▸ AIM OF THE TASK:
Whenever a line of the entries below holds the string "over", copy that line and return it.

▸ RECORDS PROVIDED:
First-principles data

Q: What does r2SCAN-L give for NpGa2 (space group P6/mmm)?
A: The net magnetization is 1.3 μ_B/atom.

Q: What does DFT-PBEsol give for Co2AgAl (space group P4/mmm)?
A: The net magnetization is 0.5 μ_B/atom.

Task: estimate the r2SCAN+SOC result for LaTiGe (space group P4/nmm) (remark: doubtful).
Answer: net magnetization 0.3 μ_B/atom

Q: What does MS-PBEl give for Fe4Ni2AlGa (space group P-4m2) (superlattice with a 1 + 1 repeat)?
A: The net magnetization is 1.2 μ_B/atom.

Task: estimate the PBEsol+SOC result for SmAgPb (space group P63mc).
Answer: net magnetization 1.9 μ_B/atom

Task: estimate the mBEEF result for ZrTiMn4 (space group F-43m) (remark: doubtful).
Answer: net magnetization 0.6 μ_B/atom

Q: What does BEEF-vdW give for CeSeBr (space group P4/nmm)?
A: The net magnetization is 0.3 μ_B/atom.

Task: estimate the DFT-HSE06 result for a sheet of NpO2F2 (two layers, parallel, O over F).
Answer: net magnetization 0.2 μ_B/atom

Q: What does DFT-r2SCAN give for MnOF2 (space group P4/mmm)?
A: The net magnetization is 0.8 μ_B/atom.

Q: What does DFT-r2SCAN give for TiCo (space group Pm-3m)?
A: The net magnetization is 0.4 μ_B/atom.

Task: estimate the optB88-vdW result for Zn2VSe2S2 (space group C2) (1 + 1 superlattice).
Answer: net magnetization 0.1 μ_B/atom

Q: What does N12 give for LuHfMnNi2 (space group Pmmn) (superlattice with a 2 + 2 repeat) (remark: doubtful: it relaxed to a cell whose proportions differ from the given one's by over 8%)?
A: The net magnetization is 0.5 μ_B/atom.

As measured, FeCo2Si (Fm-3m) has a saturation moment per atom of 1.49 μB.
Q: What does r2SCAN-L give for FeCo2Si (space group Fm-3m)?
A: The net magnetization is 1.4 μ_B/atom.

Task: estimate the DFT-PBEsol result for Ta2RhAuCo2Cd2 (space group P-4m2) (2 + 2 superlattice).
Answer: net magnetization 0.1 μ_B/atom

Task: estimate the WC result for Mn2Fe4SnSi (space group P4/mmm) (superlattice with a 1 + 1 repeat).
Answer: net magnetization 0.8 μ_B/atom

Task: estimate the optPBE-vdW result for WRh2Co (space group Ama2).
Answer: net magnetization 0.2 μ_B/atom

compound  symmetry  system  functional  density of states within about 0.4 eV of the Fermi energy [states/eV per atom]
ScRh6C2S2  Pm  on the lattice of ScRh6C2Se2  DFT (PBEsol)  0.603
Compound & Symmetry & Theory & Bulk modulus [GPa] \\
\hline
CaPdAlSi & R3m, rhombohedral & PET-OMat-S (machine-learned potential) & 68 \\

DFT results

At the HSE06+SOC level, holes in YCu2ScO4 (space group P-3m1) shows a Seebeck coefficient at 300 K and a carrier concentration of 1e+18 cm⁻³ of 773 μV/K, a Seebeck coefficient at 300 K and a carrier concentration of 1e+19 cm⁻³ of 575 μV/K, a Seebeck coefficient at 300 K and a carrier concentration of 1e+20 cm⁻³ of 377 μV/K and a Seebeck coefficient at 300 K and a carrier concentration of 1e+21 cm⁻³ of 184 μV/K.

DFT results

Li3TaO4 (space group I-43m), ion: O, by: vacancy, directions: 1
functional: a learned potential (on structures that it relaxed and DFT didn't)
remark: here with no correction for the supercell's size
O vacancy migration barrier along the lowest-energy path (machine-learning potential): 2.33 eV

SrCaMgTeO6 (space group Pc), ion: O, by: vacancy, directions: 1
functional: a learned potential (on structures that it relaxed and DFT didn't)
O vacancy migration barrier along the lowest-energy path (machine-learning potential): 1.74 eV

VAl3O6 (space group R3), ion: O, by: vacancy, directions: 1
functional: a learned potential (on structures that it relaxed and DFT didn't)
O vacancy migration barrier along the lowest-energy path (machine-learning potential): 1.44 eV

Ca3Al2Si3O12 (space group Ia-3d), ion: O, by: vacancy, directions: 1
functional: a learned potential (on structures that it relaxed and DFT didn't)
O vacancy migration barrier along the lowest-energy path (machine-learning potential): 1.42 eV

CuBiO2 (space group P21/m), ion: O, by: vacancy, directions: 1
functional: a learned potential (on structures that it relaxed and DFT didn't)
O vacancy migration barrier along the lowest-energy path (machine-learning potential): 0.46 eV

▸ EXPECTED ANSWER:
Task: estimate the DFT-HSE06 result for a sheet of NpO2F2 (two layers, parallel, O over F).
Q: What does N12 give for LuHfMnNi2 (space group Pmmn) (superlattice with a 2 + 2 repeat) (remark: doubtful: it relaxed to a cell whose proportions differ from the given one's by over 8%)?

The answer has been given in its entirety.